**TASK DESCRIPTION:** Could you write out the records below exactly, without omitting a line?

[GIVEN RECORDS Boundary: Start]

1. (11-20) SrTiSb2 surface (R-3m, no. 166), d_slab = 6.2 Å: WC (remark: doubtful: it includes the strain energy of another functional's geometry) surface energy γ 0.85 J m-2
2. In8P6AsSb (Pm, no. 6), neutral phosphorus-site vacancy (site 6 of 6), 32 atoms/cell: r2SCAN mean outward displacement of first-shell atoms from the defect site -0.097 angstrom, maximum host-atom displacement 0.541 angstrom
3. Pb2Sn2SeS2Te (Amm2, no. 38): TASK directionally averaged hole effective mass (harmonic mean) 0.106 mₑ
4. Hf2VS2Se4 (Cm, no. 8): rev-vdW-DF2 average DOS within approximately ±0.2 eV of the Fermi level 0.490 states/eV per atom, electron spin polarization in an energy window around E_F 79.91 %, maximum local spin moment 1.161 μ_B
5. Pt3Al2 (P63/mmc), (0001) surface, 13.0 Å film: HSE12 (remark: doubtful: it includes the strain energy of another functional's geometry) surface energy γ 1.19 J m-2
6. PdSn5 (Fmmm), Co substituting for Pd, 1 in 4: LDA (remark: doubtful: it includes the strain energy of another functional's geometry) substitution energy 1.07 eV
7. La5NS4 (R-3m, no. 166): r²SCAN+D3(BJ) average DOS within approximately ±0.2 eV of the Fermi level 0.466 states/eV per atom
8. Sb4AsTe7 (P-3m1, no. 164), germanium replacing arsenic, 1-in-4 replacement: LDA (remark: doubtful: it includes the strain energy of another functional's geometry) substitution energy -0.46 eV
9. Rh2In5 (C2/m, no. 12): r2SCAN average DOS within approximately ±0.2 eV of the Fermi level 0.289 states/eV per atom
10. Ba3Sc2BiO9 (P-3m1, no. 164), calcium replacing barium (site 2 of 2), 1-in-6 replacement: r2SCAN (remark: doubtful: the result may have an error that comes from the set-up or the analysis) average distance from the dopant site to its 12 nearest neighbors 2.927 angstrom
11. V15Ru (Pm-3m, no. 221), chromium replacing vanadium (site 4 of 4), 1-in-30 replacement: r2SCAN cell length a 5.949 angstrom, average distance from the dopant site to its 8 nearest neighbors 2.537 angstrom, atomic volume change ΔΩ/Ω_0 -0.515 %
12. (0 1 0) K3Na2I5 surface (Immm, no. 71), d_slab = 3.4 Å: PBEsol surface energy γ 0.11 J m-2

[GIVEN RECORDS Boundary: End]

**OUTPUT OF THE TASK:**
1. (11-20) SrTiSb2 surface (R-3m, no. 166), d_slab = 6.2 Å: WC (remark: doubtful: it includes the strain energy of another functional's geometry) surface energy γ 0.85 J m-2
2. In8P6AsSb (Pm, no. 6), neutral phosphorus-site vacancy (site 6 of 6), 32 atoms/cell: r2SCAN mean outward displacement of first-shell atoms from the defect site -0.097 angstrom, maximum host-atom displacement 0.541 angstrom
3. Pb2Sn2SeS2Te (Amm2, no. 38): TASK directionally averaged hole effective mass (harmonic mean) 0.106 mₑ
4. Hf2VS2Se4 (Cm, no. 8): rev-vdW-DF2 average DOS within approximately ±0.2 eV of the Fermi level 0.490 states/eV per atom, electron spin polarization in an energy window around E_F 79.91 %, maximum local spin moment 1.161 μ_B
5. Pt3Al2 (P63/mmc), (0001) surface, 13.0 Å film: HSE12 (remark: doubtful: it includes the strain energy of another functional's geometry) surface energy γ 1.19 J m-2
6. PdSn5 (Fmmm), Co substituting for Pd, 1 in 4: LDA (remark: doubtful: it includes the strain energy of another functional's geometry) substitution energy 1.07 eV
7. La5NS4 (R-3m, no. 166): r²SCAN+D3(BJ) average DOS within approximately ±0.2 eV of the Fermi level 0.466 states/eV per atom
8. Sb4AsTe7 (P-3m1, no. 164), germanium replacing arsenic, 1-in-4 replacement: LDA (remark: doubtful: it includes the strain energy of another functional's geometry) substitution energy -0.46 eV
9. Rh2In5 (C2/m, no. 12): r2SCAN average DOS within approximately ±0.2 eV of the Fermi level 0.289 states/eV per atom
10. Ba3Sc2BiO9 (P-3m1, no. 164), calcium replacing barium (site 2 of 2), 1-in-6 replacement: r2SCAN (remark: doubtful: the result may have an error that comes from the set-up or the analysis) average distance from the dopant site to its 12 nearest neighbors 2.927 angstrom
11. V15Ru (Pm-3m, no. 221), chromium replacing vanadium (site 4 of 4), 1-in-30 replacement: r2SCAN cell length a 5.949 angstrom, average distance from the dopant site to its 8 nearest neighbors 2.537 angstrom, atomic volume change ΔΩ/Ω_0 -0.515 %
12. (0 1 0) K3Na2I5 surface (Immm, no. 71), d_slab = 3.4 Å: PBEsol surface energy γ 0.11 J m-2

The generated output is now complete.